== EXERCISE DETAILS ==
Could you reproduce, from the records below, everything from the line with "GeSi3 [P-4m2], Cd" down to the line with "the reaction WF6*", keeping both of those lines and changing nothing?

== ENTRIES SUPPLIED ==
......

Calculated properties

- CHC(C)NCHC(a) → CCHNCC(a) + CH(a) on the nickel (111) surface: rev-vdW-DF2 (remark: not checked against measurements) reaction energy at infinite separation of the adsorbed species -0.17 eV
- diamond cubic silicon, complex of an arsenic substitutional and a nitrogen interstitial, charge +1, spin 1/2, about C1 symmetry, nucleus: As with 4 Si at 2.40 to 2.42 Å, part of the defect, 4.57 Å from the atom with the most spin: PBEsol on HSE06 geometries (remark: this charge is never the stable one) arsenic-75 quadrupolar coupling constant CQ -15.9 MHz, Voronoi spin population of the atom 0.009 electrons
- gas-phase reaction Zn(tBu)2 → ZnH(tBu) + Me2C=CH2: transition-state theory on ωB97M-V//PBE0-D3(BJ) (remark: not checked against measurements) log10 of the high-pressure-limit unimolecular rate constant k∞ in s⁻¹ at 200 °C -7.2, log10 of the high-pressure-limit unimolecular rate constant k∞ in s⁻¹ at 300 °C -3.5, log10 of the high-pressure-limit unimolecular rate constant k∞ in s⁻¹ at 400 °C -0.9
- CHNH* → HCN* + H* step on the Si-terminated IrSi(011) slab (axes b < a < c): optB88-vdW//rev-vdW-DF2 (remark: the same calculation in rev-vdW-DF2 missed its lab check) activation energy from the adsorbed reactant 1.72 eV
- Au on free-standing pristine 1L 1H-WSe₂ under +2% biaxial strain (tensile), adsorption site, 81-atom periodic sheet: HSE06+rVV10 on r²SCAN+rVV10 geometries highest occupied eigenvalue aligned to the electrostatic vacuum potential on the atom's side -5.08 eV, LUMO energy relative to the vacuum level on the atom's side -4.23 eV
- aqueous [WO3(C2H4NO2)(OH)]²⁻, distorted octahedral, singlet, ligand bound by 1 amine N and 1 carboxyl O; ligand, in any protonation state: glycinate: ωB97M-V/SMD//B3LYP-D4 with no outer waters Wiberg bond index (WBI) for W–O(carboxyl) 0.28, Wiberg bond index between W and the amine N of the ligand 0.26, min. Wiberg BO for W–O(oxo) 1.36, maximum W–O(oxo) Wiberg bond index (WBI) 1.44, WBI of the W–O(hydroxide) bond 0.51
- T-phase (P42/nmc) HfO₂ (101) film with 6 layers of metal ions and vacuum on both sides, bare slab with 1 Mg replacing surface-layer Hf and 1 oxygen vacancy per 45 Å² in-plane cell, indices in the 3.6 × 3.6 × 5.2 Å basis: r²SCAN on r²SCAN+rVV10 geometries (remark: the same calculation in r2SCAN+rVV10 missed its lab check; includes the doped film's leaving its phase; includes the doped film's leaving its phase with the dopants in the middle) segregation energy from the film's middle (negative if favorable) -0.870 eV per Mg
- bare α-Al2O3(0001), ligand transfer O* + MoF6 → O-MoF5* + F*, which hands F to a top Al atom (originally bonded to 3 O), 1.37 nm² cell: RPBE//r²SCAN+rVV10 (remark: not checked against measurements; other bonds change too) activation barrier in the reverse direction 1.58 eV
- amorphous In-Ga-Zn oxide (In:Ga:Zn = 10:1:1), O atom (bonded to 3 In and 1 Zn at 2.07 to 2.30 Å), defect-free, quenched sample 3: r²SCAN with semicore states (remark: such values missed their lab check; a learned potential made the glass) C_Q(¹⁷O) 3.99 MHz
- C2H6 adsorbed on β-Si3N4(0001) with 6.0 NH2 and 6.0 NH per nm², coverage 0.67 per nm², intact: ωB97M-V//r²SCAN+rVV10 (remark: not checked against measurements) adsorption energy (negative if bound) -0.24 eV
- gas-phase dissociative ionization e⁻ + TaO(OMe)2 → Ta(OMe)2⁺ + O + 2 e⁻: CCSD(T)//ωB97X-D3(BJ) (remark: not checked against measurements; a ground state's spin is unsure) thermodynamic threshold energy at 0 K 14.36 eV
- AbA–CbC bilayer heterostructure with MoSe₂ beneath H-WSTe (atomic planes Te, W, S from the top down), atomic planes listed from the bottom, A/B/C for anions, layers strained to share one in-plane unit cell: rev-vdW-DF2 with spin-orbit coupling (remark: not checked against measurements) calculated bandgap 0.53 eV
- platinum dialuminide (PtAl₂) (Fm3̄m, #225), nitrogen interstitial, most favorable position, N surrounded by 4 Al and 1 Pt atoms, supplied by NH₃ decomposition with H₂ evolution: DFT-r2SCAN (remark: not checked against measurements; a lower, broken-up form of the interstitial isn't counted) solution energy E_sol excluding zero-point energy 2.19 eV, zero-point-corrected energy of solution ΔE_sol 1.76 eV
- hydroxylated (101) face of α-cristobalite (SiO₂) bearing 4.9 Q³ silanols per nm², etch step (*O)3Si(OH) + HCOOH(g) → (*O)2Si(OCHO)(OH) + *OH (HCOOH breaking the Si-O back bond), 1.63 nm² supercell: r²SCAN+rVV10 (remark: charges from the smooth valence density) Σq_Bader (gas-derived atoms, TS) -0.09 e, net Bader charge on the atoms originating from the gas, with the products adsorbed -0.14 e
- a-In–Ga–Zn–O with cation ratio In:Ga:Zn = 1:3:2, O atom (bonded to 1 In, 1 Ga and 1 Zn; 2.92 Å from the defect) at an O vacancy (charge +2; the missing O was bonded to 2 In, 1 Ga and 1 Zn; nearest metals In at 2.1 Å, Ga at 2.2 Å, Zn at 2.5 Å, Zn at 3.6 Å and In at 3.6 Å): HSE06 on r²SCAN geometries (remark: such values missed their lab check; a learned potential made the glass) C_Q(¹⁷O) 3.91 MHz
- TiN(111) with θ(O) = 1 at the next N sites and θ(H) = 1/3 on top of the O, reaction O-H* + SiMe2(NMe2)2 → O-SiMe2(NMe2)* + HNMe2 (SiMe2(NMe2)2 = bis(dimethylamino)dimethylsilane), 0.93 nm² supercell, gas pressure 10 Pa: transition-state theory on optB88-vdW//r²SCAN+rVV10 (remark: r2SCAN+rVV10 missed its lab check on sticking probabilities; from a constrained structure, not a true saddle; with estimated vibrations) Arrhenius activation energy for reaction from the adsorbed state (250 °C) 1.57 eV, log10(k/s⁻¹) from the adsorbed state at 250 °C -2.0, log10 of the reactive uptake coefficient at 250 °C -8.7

......

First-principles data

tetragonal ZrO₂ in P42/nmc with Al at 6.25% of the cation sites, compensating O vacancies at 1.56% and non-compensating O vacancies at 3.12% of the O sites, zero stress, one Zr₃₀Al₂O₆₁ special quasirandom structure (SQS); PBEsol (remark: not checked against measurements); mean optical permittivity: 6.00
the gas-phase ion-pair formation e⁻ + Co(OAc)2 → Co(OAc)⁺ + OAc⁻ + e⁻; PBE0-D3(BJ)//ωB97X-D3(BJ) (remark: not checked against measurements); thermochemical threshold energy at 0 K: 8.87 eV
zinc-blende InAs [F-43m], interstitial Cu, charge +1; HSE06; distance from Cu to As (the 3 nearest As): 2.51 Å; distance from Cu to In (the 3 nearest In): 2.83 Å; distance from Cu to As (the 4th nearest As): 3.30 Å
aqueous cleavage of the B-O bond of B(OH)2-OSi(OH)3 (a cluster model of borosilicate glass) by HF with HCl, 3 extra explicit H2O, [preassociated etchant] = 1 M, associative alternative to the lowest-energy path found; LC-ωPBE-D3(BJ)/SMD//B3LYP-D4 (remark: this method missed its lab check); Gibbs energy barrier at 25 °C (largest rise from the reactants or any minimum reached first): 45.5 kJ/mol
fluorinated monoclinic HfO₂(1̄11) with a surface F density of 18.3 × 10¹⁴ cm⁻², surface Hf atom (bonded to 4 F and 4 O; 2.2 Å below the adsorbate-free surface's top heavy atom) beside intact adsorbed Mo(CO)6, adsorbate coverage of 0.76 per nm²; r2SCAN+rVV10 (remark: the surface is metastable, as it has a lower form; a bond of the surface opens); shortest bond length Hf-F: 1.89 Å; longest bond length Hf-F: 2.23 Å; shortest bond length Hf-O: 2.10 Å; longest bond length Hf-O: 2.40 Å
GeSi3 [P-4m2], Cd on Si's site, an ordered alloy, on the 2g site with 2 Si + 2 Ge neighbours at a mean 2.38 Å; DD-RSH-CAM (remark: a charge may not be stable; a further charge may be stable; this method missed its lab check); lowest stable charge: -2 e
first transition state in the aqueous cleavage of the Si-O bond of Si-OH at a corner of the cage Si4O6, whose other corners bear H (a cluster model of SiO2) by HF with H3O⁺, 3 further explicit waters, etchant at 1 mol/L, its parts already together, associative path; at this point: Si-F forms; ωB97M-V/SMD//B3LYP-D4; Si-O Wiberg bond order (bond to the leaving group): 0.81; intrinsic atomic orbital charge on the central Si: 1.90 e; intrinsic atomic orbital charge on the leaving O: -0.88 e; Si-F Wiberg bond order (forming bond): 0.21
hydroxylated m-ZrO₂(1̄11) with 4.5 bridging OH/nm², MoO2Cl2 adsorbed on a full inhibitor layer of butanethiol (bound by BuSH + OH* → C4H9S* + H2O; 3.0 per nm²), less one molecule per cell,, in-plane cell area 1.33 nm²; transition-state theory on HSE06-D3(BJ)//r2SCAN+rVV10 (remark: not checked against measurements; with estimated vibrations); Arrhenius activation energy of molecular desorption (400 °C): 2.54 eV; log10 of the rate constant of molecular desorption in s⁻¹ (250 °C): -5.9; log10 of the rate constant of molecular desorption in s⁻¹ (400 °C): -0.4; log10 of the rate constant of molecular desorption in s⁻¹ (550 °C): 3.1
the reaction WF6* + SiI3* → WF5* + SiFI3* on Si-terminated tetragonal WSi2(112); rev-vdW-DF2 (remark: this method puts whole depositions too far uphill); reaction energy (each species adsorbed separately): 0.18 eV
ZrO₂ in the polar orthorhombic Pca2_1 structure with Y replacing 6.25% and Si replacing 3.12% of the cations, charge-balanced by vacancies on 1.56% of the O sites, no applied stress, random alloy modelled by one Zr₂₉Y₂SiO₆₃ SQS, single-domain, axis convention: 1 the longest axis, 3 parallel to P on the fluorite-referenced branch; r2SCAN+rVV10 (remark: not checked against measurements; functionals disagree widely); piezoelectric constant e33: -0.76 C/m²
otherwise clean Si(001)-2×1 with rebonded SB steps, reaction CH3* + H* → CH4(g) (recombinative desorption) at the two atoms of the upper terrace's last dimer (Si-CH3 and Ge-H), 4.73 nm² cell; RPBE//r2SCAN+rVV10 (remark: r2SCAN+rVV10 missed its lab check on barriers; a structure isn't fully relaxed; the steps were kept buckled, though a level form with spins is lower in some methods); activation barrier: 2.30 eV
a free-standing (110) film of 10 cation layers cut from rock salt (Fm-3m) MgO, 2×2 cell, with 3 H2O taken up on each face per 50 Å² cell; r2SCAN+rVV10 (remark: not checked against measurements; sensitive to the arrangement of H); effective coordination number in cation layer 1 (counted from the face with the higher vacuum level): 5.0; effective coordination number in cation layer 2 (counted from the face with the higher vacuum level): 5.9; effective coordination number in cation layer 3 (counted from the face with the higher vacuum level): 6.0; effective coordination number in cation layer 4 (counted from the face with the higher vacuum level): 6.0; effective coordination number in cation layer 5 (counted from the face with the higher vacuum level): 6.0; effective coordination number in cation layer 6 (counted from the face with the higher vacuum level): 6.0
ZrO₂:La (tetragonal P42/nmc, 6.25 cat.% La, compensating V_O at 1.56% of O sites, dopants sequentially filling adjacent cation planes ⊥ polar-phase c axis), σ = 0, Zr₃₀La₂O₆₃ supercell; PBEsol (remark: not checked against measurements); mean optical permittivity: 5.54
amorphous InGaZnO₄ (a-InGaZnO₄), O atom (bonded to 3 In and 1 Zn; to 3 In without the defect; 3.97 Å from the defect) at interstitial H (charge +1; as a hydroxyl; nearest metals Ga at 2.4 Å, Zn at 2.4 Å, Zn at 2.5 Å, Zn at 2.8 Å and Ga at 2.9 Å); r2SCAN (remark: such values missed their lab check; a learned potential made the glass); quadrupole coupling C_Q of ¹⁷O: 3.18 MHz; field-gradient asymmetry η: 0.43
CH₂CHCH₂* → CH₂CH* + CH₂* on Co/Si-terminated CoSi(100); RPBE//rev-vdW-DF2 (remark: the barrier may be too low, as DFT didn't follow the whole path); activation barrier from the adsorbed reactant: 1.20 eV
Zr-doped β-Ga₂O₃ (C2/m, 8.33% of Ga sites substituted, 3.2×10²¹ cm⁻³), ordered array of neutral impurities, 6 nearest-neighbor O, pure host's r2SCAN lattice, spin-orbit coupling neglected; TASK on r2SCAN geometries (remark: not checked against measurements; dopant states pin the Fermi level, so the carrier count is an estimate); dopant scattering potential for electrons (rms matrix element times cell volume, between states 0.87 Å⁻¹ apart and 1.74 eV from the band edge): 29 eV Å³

......

== YOUR RESPONSE ==
GeSi3 [P-4m2], Cd on Si's site, an ordered alloy, on the 2g site with 2 Si + 2 Ge neighbours at a mean 2.38 Å; DD-RSH-CAM (remark: a charge may not be stable; a further charge may be stable; this method missed its lab check); lowest stable charge: -2 e
first transition state in the aqueous cleavage of the Si-O bond of Si-OH at a corner of the cage Si4O6, whose other corners bear H (a cluster model of SiO2) by HF with H3O⁺, 3 further explicit waters, etchant at 1 mol/L, its parts already together, associative path; at this point: Si-F forms; ωB97M-V/SMD//B3LYP-D4; Si-O Wiberg bond order (bond to the leaving group): 0.81; intrinsic atomic orbital charge on the central Si: 1.90 e; intrinsic atomic orbital charge on the leaving O: -0.88 e; Si-F Wiberg bond order (forming bond): 0.21
hydroxylated m-ZrO₂(1̄11) with 4.5 bridging OH/nm², MoO2Cl2 adsorbed on a full inhibitor layer of butanethiol (bound by BuSH + OH* → C4H9S* + H2O; 3.0 per nm²), less one molecule per cell,, in-plane cell area 1.33 nm²; transition-state theory on HSE06-D3(BJ)//r2SCAN+rVV10 (remark: not checked against measurements; with estimated vibrations); Arrhenius activation energy of molecular desorption (400 °C): 2.54 eV; log10 of the rate constant of molecular desorption in s⁻¹ (250 °C): -5.9; log10 of the rate constant of molecular desorption in s⁻¹ (400 °C): -0.4; log10 of the rate constant of molecular desorption in s⁻¹ (550 °C): 3.1
the reaction WF6* + SiI3* → WF5* + SiFI3* on Si-terminated tetragonal WSi2(112); rev-vdW-DF2 (remark: this method puts whole depositions too far uphill); reaction energy (each species adsorbed separately): 0.18 eV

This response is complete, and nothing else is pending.